§ **YOUR GOAL**
Please give back word for word the lines of the material below between the line containing "GLLB-SC predicts that" and the line containing "MACE-MPA-0 (machine-learned potential) predicts", inclusive.

§ **RECORDS TO PROCESS**
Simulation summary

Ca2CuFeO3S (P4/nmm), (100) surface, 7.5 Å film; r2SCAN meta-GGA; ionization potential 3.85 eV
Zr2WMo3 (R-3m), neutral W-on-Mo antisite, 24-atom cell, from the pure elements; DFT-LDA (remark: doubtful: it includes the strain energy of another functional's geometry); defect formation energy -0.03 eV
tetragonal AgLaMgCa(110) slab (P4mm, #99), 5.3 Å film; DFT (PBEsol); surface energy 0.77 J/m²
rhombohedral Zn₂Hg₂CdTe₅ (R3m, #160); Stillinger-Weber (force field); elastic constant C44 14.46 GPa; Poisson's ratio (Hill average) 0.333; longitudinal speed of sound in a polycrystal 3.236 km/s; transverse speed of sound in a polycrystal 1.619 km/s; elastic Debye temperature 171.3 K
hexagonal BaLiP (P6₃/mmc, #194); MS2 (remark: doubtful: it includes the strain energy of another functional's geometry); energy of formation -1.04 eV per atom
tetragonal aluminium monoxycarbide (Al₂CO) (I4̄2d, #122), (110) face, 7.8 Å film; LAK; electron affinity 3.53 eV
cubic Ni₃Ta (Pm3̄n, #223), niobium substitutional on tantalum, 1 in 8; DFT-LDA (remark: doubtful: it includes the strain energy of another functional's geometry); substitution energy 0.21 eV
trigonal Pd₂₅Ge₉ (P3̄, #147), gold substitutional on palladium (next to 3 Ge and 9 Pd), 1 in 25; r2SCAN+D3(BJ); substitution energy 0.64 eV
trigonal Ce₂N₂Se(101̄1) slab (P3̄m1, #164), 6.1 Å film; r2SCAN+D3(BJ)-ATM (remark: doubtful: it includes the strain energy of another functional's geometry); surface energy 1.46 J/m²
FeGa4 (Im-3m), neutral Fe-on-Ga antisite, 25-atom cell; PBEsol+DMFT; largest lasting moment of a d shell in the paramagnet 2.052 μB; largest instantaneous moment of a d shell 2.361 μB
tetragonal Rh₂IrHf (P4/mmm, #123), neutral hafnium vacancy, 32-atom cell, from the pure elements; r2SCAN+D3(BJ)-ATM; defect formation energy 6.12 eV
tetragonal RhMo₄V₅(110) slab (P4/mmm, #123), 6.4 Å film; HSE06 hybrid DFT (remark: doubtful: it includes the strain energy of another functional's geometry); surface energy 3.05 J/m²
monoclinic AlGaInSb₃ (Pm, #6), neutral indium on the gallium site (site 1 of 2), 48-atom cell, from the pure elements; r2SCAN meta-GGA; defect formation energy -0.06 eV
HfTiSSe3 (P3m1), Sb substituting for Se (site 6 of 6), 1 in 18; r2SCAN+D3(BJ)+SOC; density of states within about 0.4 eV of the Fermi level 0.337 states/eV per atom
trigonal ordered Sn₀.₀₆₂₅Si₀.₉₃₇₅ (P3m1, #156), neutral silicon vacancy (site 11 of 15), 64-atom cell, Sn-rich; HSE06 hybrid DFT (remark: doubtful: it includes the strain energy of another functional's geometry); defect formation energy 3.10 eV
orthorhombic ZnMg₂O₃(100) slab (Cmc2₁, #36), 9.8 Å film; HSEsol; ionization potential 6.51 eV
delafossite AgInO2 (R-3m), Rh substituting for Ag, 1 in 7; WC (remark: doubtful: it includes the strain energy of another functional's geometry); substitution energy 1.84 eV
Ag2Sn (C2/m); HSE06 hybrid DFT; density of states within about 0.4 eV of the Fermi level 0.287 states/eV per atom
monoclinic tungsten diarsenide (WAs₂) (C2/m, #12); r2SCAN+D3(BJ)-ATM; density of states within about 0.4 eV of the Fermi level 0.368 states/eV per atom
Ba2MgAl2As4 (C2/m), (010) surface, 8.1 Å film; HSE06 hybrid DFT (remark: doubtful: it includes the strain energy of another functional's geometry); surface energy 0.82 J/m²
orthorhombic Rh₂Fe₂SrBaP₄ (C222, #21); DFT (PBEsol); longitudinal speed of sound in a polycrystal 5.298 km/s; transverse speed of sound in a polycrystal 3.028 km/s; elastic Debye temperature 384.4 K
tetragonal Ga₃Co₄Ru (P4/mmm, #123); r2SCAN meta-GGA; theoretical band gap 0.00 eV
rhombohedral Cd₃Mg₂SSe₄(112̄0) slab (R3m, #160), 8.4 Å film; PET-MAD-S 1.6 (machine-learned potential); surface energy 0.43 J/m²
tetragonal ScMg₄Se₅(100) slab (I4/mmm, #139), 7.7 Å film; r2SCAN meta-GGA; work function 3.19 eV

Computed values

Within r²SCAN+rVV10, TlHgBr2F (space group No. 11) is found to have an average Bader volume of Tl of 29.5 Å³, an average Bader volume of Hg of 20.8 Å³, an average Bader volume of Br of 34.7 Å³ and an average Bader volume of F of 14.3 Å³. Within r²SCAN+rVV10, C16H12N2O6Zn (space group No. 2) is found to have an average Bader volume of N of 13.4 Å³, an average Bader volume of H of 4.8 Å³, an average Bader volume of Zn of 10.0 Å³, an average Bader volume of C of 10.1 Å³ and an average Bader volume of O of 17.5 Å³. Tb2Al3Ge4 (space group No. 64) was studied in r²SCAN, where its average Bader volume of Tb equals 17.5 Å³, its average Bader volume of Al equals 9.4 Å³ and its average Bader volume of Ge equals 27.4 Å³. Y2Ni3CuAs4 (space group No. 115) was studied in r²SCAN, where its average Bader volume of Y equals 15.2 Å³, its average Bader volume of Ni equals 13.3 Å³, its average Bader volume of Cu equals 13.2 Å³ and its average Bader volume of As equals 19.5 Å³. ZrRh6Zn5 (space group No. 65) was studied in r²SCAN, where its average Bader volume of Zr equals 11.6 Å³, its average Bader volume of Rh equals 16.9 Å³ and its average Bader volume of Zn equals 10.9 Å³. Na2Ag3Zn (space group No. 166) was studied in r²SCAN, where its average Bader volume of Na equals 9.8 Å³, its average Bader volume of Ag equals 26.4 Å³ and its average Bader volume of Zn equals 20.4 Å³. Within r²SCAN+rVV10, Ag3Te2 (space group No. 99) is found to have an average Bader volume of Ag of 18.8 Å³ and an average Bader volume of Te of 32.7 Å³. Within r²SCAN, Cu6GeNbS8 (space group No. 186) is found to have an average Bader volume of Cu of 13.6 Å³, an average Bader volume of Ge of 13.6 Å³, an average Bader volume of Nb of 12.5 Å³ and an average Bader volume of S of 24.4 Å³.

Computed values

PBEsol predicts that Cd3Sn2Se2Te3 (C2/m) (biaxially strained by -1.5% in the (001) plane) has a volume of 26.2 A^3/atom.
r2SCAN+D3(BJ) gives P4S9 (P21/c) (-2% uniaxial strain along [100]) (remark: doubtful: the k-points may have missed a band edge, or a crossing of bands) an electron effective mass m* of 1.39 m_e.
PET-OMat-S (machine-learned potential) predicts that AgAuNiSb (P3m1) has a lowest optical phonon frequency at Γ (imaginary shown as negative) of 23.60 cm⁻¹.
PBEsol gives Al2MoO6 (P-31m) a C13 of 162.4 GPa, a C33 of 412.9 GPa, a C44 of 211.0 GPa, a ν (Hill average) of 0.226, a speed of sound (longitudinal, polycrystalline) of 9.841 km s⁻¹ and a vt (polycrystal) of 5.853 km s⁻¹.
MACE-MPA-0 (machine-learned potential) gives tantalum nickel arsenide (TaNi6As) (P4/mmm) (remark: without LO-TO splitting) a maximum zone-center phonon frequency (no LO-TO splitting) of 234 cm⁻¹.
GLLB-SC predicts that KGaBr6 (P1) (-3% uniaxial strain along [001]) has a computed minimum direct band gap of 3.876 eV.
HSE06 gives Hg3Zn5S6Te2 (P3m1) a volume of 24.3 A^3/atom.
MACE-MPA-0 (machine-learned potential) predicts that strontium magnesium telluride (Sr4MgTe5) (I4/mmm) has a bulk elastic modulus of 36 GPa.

==

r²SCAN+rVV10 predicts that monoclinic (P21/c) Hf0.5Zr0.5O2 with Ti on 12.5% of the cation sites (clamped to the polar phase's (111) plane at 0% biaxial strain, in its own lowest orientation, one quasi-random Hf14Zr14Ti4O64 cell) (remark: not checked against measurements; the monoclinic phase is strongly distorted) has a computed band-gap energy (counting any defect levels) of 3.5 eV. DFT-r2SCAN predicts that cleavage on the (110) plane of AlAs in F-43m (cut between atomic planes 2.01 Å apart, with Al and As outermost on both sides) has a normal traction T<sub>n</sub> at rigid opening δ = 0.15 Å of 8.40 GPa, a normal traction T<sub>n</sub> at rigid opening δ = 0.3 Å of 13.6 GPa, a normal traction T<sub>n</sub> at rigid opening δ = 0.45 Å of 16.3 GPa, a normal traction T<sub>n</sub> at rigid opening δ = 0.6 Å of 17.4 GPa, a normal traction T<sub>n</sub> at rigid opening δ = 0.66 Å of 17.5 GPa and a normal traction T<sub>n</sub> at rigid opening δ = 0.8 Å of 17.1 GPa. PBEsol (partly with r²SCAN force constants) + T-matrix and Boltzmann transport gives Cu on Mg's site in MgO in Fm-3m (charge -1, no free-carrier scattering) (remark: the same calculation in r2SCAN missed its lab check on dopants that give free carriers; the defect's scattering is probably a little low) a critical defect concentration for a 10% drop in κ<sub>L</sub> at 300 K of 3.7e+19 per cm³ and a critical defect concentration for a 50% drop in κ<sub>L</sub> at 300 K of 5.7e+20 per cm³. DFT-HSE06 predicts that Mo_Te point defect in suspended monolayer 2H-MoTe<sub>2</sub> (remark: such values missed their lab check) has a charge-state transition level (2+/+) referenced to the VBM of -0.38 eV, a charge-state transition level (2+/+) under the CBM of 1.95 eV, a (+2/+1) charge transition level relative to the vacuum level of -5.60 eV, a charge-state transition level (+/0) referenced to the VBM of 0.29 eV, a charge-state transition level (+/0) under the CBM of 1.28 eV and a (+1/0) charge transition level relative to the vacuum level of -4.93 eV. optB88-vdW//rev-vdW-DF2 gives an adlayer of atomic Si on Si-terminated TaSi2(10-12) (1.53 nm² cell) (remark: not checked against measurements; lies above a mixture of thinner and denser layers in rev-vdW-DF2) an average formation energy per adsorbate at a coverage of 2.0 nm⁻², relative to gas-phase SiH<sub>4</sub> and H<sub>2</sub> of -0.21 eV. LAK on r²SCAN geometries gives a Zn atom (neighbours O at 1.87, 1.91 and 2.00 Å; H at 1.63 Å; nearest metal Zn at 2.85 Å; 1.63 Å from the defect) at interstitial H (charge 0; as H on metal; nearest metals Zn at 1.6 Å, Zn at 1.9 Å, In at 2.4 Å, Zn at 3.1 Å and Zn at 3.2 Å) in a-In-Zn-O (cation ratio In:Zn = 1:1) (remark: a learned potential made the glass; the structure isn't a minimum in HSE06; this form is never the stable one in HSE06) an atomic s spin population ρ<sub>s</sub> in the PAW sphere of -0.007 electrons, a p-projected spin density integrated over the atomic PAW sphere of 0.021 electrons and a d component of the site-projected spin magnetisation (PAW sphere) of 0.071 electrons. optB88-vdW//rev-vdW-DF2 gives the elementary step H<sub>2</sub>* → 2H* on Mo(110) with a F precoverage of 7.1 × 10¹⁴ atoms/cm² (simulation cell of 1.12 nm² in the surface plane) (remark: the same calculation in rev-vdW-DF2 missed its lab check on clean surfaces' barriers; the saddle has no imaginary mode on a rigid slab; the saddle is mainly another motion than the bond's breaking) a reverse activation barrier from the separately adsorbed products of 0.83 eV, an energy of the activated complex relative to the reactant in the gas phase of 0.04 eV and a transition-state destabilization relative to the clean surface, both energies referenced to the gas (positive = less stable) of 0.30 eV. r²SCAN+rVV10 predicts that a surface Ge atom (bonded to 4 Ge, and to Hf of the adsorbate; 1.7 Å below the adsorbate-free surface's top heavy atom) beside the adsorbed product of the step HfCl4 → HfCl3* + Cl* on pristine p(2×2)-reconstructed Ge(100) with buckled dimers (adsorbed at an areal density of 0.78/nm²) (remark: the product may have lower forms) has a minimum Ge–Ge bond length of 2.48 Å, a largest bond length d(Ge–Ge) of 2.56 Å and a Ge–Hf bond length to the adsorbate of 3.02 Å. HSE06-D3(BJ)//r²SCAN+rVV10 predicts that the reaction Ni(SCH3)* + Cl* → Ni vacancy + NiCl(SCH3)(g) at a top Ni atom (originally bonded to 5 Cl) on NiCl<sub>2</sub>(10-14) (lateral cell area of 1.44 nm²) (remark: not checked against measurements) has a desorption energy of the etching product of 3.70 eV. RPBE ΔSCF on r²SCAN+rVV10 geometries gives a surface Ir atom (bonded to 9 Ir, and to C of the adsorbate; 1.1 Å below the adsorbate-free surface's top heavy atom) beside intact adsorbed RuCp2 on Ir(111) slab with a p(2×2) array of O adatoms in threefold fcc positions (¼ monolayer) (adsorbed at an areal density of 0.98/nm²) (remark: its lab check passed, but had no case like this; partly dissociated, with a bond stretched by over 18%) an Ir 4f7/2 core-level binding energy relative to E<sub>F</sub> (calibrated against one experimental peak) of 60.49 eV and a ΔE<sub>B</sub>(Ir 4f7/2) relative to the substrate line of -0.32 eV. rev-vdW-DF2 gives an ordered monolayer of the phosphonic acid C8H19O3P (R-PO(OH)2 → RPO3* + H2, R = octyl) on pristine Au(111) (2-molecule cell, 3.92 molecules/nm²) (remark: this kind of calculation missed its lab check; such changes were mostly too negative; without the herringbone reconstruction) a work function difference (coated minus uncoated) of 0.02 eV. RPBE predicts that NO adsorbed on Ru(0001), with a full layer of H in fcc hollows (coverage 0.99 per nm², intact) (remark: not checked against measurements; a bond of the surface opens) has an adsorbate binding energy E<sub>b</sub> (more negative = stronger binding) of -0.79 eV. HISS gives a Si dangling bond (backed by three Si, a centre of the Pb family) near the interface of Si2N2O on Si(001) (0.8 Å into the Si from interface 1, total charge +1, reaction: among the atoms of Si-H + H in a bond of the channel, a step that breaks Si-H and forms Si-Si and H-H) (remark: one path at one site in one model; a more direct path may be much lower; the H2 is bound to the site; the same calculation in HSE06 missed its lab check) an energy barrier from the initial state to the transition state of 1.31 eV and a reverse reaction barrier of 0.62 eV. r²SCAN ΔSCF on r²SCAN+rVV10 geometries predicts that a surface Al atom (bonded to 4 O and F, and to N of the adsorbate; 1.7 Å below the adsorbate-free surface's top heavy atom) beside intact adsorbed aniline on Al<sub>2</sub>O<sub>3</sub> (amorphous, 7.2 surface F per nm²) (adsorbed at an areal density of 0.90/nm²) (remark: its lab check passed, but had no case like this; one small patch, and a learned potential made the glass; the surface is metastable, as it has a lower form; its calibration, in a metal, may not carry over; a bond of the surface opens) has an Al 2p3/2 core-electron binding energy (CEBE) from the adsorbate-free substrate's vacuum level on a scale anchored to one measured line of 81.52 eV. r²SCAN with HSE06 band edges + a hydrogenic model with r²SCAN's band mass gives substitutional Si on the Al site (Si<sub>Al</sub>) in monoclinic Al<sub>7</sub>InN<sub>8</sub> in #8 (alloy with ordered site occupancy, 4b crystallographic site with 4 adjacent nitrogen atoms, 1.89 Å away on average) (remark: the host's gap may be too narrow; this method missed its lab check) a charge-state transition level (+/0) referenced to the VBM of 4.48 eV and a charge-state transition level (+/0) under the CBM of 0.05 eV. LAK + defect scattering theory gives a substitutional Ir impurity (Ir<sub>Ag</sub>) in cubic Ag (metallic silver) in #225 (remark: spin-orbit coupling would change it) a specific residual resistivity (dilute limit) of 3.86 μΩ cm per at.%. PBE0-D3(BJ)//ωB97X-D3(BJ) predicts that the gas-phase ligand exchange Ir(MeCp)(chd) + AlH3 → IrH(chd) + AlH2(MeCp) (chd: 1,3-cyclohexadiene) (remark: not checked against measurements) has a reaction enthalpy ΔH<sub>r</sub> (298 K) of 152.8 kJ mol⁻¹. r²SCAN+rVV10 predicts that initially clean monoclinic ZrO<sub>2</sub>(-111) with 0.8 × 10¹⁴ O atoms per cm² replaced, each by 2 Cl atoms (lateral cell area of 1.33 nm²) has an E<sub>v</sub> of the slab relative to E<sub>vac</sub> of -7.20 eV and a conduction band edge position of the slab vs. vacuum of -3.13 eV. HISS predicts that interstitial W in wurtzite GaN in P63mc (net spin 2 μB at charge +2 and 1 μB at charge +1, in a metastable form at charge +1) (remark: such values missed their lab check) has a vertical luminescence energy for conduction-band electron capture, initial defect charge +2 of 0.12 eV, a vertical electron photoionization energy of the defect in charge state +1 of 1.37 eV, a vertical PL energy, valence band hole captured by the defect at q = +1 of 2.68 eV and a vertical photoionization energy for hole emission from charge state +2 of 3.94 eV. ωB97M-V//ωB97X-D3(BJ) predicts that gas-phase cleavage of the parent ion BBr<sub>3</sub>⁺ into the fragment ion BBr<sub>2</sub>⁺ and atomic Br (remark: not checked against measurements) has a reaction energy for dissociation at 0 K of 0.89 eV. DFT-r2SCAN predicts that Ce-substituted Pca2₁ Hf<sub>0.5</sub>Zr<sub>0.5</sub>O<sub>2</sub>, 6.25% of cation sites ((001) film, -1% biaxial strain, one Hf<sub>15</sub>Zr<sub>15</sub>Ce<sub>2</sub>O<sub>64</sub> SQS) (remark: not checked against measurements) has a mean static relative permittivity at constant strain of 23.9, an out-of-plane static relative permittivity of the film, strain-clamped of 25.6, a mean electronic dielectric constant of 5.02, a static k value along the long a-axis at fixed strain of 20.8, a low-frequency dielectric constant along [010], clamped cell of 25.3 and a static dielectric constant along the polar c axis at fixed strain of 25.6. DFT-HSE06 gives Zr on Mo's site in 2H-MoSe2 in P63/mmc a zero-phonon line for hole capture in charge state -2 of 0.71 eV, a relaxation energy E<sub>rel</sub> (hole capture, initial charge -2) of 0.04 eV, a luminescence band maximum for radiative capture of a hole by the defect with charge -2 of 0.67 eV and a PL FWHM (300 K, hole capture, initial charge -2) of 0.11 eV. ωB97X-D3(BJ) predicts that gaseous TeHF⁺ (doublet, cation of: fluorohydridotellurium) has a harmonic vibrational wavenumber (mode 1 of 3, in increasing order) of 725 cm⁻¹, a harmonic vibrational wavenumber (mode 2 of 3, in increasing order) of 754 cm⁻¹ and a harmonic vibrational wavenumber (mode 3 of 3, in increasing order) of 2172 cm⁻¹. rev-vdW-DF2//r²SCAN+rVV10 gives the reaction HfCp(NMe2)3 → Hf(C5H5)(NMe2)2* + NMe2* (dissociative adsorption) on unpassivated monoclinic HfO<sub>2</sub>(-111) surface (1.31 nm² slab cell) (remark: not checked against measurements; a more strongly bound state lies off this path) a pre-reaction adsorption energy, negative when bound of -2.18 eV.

§ **ANSWER TO THE PROBLEM**
GLLB-SC predicts that KGaBr6 (P1) (-3% uniaxial strain along [001]) has a computed minimum direct band gap of 3.876 eV.
HSE06 gives Hg3Zn5S6Te2 (P3m1) a volume of 24.3 A^3/atom.
MACE-MPA-0 (machine-learned potential) predicts that strontium magnesium telluride (Sr4MgTe5) (I4/mmm) has a bulk elastic modulus of 36 GPa.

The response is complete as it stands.